_What needs to be done_
Only a number is expected in reply: the number of lines below that include the word "next".

Segment Start: Exercise materials

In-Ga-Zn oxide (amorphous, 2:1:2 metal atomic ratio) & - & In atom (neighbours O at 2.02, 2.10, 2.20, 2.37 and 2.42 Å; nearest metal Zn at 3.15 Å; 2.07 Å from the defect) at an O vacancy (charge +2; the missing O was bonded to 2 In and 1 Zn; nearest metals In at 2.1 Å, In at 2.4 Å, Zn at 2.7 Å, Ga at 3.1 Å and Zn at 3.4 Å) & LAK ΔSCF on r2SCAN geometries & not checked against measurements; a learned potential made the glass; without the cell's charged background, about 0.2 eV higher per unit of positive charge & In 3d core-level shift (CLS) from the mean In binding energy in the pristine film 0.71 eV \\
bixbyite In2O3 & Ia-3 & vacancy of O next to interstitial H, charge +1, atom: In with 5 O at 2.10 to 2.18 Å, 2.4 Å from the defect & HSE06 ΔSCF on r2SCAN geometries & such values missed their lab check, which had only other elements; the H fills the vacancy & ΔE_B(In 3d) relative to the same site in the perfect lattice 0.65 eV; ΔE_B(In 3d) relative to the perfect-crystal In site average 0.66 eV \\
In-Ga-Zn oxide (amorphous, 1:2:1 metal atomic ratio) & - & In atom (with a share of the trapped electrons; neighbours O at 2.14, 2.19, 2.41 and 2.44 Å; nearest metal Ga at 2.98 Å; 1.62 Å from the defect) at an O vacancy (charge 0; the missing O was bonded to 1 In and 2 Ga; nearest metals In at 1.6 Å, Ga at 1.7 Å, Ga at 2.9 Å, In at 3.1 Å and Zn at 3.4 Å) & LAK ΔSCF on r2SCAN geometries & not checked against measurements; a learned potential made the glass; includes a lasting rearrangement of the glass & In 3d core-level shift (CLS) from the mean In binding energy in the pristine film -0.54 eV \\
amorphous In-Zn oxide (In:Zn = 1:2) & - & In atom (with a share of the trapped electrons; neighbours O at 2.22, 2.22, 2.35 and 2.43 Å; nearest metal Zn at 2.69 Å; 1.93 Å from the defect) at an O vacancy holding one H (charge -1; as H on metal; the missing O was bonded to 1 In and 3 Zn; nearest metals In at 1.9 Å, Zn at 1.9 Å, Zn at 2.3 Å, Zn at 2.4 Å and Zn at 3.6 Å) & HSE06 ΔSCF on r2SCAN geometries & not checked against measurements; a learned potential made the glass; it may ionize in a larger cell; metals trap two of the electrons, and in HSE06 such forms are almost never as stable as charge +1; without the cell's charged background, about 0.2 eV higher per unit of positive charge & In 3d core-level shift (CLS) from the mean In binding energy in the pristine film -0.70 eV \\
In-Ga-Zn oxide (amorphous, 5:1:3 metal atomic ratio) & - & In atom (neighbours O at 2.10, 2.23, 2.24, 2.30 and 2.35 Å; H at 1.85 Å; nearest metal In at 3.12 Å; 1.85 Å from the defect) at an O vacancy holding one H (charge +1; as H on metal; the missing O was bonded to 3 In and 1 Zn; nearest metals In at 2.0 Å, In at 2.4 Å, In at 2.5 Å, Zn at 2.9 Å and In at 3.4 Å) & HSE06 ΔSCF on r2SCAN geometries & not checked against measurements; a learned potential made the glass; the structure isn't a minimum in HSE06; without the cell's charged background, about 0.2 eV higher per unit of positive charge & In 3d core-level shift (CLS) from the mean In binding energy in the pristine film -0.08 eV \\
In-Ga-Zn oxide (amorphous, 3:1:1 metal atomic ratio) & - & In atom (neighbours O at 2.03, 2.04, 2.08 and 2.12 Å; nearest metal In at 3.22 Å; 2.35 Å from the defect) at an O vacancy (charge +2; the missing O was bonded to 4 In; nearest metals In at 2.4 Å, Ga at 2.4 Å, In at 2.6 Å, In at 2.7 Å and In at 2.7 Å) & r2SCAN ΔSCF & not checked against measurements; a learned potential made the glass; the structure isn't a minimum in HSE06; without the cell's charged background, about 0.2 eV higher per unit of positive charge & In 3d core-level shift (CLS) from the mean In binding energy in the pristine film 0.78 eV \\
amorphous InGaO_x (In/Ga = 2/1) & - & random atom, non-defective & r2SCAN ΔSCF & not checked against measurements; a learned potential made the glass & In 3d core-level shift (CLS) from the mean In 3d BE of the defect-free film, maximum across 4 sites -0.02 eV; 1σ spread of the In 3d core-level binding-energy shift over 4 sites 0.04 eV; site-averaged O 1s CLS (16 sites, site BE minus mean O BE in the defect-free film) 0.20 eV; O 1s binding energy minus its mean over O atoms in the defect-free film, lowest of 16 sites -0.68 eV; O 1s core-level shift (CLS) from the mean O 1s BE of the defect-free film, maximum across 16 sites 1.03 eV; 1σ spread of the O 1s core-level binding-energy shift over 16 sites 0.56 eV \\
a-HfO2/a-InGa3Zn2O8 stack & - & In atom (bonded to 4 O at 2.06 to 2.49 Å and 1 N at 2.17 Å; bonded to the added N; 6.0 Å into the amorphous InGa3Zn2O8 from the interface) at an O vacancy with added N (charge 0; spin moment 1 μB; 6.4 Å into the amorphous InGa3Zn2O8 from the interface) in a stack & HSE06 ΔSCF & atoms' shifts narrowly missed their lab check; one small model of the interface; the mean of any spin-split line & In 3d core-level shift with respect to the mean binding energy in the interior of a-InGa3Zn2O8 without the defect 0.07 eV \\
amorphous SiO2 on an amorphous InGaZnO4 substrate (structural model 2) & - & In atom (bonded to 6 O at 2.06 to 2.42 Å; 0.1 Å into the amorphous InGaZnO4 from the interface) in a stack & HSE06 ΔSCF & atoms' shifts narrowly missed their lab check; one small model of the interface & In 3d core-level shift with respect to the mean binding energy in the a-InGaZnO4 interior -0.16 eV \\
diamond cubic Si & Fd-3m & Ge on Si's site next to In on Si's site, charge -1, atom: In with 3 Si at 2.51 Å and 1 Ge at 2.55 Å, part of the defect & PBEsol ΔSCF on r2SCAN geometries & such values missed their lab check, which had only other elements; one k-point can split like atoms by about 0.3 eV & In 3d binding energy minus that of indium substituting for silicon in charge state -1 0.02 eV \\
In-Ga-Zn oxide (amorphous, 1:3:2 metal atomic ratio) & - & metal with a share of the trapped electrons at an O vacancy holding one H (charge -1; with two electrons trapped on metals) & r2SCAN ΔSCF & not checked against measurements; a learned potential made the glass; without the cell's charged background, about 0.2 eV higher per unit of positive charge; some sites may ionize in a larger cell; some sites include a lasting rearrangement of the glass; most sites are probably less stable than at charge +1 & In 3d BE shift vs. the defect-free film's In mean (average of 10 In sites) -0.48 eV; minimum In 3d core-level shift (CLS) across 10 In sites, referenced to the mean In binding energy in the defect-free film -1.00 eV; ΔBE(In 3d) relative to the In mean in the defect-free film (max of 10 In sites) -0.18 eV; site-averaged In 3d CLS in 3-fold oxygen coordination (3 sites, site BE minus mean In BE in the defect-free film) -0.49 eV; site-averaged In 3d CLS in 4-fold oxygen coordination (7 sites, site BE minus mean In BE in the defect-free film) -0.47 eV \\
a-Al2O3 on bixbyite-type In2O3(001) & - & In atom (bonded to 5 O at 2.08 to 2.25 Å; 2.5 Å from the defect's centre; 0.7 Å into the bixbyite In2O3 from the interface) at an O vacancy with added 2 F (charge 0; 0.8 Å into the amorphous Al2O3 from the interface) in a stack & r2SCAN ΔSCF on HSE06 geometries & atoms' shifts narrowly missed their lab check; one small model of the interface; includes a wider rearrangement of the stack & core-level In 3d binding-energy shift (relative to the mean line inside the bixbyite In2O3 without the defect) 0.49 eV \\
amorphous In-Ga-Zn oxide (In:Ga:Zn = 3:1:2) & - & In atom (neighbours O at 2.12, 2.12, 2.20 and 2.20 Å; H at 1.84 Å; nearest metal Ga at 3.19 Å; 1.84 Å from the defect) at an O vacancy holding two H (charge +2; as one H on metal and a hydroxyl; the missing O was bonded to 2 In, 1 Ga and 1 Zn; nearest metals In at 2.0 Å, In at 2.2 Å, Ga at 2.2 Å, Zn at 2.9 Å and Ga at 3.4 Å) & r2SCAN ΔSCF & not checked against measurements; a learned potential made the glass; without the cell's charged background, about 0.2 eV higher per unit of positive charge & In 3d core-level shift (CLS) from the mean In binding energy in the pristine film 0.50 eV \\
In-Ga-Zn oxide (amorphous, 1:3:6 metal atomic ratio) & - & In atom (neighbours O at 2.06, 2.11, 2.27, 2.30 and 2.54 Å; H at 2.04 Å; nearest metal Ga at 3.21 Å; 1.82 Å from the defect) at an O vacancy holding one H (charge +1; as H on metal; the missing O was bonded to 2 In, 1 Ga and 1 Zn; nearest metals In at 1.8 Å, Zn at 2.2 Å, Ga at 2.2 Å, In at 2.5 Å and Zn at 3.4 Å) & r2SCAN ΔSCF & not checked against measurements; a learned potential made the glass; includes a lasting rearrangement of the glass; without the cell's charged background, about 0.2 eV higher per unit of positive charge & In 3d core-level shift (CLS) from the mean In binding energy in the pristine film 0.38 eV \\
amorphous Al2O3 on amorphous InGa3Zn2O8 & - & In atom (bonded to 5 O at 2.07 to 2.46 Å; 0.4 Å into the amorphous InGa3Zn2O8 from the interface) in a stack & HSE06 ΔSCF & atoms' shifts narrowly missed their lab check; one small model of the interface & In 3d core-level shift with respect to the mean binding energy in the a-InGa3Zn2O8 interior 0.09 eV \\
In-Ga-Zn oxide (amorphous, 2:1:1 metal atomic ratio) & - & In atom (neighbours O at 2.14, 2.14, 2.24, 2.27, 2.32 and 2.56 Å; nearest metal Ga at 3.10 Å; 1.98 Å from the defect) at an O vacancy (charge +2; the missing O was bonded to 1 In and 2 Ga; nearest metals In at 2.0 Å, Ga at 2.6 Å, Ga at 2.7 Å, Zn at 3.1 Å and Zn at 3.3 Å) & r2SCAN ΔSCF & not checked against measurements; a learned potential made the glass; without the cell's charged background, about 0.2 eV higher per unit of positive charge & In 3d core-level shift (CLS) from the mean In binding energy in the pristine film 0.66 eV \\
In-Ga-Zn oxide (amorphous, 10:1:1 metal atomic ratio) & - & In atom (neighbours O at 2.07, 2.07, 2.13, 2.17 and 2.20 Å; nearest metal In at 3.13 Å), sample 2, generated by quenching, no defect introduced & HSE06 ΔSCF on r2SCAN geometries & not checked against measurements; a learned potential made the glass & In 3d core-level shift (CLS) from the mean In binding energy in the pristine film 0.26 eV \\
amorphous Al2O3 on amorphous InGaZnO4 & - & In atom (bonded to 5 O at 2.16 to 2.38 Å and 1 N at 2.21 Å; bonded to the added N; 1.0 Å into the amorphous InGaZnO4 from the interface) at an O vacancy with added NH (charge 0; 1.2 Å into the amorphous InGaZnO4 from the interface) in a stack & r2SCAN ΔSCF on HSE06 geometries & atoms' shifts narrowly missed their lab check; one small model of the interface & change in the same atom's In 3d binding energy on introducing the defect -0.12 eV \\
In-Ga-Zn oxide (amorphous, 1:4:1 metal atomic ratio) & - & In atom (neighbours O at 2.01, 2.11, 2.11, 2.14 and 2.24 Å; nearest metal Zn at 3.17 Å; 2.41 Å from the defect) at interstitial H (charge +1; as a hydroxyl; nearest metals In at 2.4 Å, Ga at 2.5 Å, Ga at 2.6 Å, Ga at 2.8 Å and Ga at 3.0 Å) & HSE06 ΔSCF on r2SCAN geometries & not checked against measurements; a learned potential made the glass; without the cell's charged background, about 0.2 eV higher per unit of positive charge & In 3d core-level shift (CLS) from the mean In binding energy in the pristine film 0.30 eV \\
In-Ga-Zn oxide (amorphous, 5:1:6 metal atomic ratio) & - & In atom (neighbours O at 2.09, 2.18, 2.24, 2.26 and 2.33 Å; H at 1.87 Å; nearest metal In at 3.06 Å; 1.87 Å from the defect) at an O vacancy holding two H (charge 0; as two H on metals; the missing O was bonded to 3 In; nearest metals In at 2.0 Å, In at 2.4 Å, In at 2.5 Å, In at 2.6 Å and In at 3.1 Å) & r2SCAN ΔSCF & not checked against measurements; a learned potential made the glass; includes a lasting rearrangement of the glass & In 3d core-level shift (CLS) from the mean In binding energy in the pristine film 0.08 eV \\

Segment End: Exercise materials

_Result for this exercise_
2